◆ REQUIREMENT
In the data that follows, find the line with "Mn 4.089 1.539 -8.987"; transcribe it, every later line up to the one with "Mn -7.648 4.563 1.362", and that line as well, exactly and with no others.

◆ INFORMATION PROVIDED
################

Relaxed point defects in ScMn4N5 (C2/m)

Each is one defect in a periodic cell, named by the atoms that it adds and removes. Nearby atoms may have rearranged, and its site needn't be the most stable one. Unless it was free, the lattice is the bulk crystal's, which may come from another functional.

One N vacancy (Mn32N39Sc8, net moment 0.1 μB), relaxed in r2SCAN:
79
Lattice="-3.6503 6.0672 6.3935 7.3006 0 -12.7869 -9.9614 0 0.0427" pbc="T T T"
Sc -2.659 0 -12.721
N 0.92 0 -12.042
Mn 4.615 0 -11.486
N 3.312 1.476 -10.818
N -1.795 0 -10.739
Mn 1.864 0 -10.178
Mn -3.1 1.539 -10.151
N 0.495 1.515 -9.569
N 5.475 2.957 -9.59
Mn -0.874 0 -8.96
Mn 4.089 1.539 -8.987
Mn -0.87 3.046 -8.977
N 2.784 0 -8.399
N -2.323 1.476 -8.32
N 2.678 3.076 -8.337
Mn -3.626 0 -7.651
Mn 1.345 1.529 -7.705
Mn -3.632 3.019 -7.685
Mn 1.337 4.563 -7.713
N 0.07 0 -7.095
N -4.923 1.5 -7.104
N 0.056 3.06 -7.079
N -4.92 4.552 -7.058
Sc 3.648 0 -6.417
Sc -1.319 1.52 -6.376
Sc 3.65 3.034 -6.393
Sc -1.342 4.547 -6.368
N -2.739 0 -5.657
N 2.259 1.515 -5.686
N -2.716 3.007 -5.665
N 2.262 4.567 -5.64
Mn 0.972 0 -5.062
Mn 0.971 3.048 -5.059
Mn -3.998 1.504 -5.031
Mn -4.005 4.538 -5.039
N -5.312 0 -4.421
N -0.375 1.512 -4.418
N -5.338 2.991 -4.407
N -0.338 4.592 -4.425
Mn -1.787 0 -3.77
Mn -6.772 1.511 -3.761
Mn -1.791 3.022 -3.767
Mn -6.75 4.528 -3.757
N 1.825 0 -3.197
N -3.156 1.497 -3.175
N 1.825 3.11 -3.197
N -3.156 4.552 -3.175
Mn -4.524 0 -2.581
Mn 0.461 1.511 -2.59
Mn -4.521 3.022 -2.584
Mn 0.439 4.528 -2.593
N -0.999 0 -1.93
N -5.936 1.512 -1.933
N -0.973 2.991 -1.944
N -5.973 4.592 -1.926
Mn -7.283 0 -1.289
Mn -2.313 1.504 -1.319
Mn -7.282 3.048 -1.291
Mn -2.306 4.538 -1.312
N -3.572 0 -0.693
N -8.57 1.515 -0.665
N -3.595 3.007 -0.686
N -8.573 4.567 -0.711
Sc -4.992 1.52 0.025
Sc 0 3.034 0
Sc -4.969 4.547 0.018
N -6.367 3.06 0.729
N -1.391 4.552 0.707
N -1.388 1.5 0.753
Mn -2.679 3.019 1.334
Mn -7.656 1.529 1.354
Mn -7.648 4.563 1.362
N -8.989 3.076 1.986
N -4.025 4.555 1.976
Mn -5.441 3.046 2.627
Mn -10.423 4.556 2.633
N -6.806 4.57 3.218
Mn -3.189 4.556 3.804
N -9.586 4.555 4.461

################

◆ EXERCISE ANSWER
Mn 4.089 1.539 -8.987
Mn -0.87 3.046 -8.977
N 2.784 0 -8.399
N -2.323 1.476 -8.32
N 2.678 3.076 -8.337
Mn -3.626 0 -7.651
Mn 1.345 1.529 -7.705
Mn -3.632 3.019 -7.685
Mn 1.337 4.563 -7.713
N 0.07 0 -7.095
N -4.923 1.5 -7.104
N 0.056 3.06 -7.079
N -4.92 4.552 -7.058
Sc 3.648 0 -6.417
Sc -1.319 1.52 -6.376
Sc 3.65 3.034 -6.393
Sc -1.342 4.547 -6.368
N -2.739 0 -5.657
N 2.259 1.515 -5.686
N -2.716 3.007 -5.665
N 2.262 4.567 -5.64
Mn 0.972 0 -5.062
Mn 0.971 3.048 -5.059
Mn -3.998 1.504 -5.031
Mn -4.005 4.538 -5.039
N -5.312 0 -4.421
N -0.375 1.512 -4.418
N -5.338 2.991 -4.407
N -0.338 4.592 -4.425
Mn -1.787 0 -3.77
Mn -6.772 1.511 -3.761
Mn -1.791 3.022 -3.767
Mn -6.75 4.528 -3.757
N 1.825 0 -3.197
N -3.156 1.497 -3.175
N 1.825 3.11 -3.197
N -3.156 4.552 -3.175
Mn -4.524 0 -2.581
Mn 0.461 1.511 -2.59
Mn -4.521 3.022 -2.584
Mn 0.439 4.528 -2.593
N -0.999 0 -1.93
N -5.936 1.512 -1.933
N -0.973 2.991 -1.944
N -5.973 4.592 -1.926
Mn -7.283 0 -1.289
Mn -2.313 1.504 -1.319
Mn -7.282 3.048 -1.291
Mn -2.306 4.538 -1.312
N -3.572 0 -0.693
N -8.57 1.515 -0.665
N -3.595 3.007 -0.686
N -8.573 4.567 -0.711
Sc -4.992 1.52 0.025
Sc 0 3.034 0
Sc -4.969 4.547 0.018
N -6.367 3.06 0.729
N -1.391 4.552 0.707
N -1.388 1.5 0.753
Mn -2.679 3.019 1.334
Mn -7.656 1.529 1.354
Mn -7.648 4.563 1.362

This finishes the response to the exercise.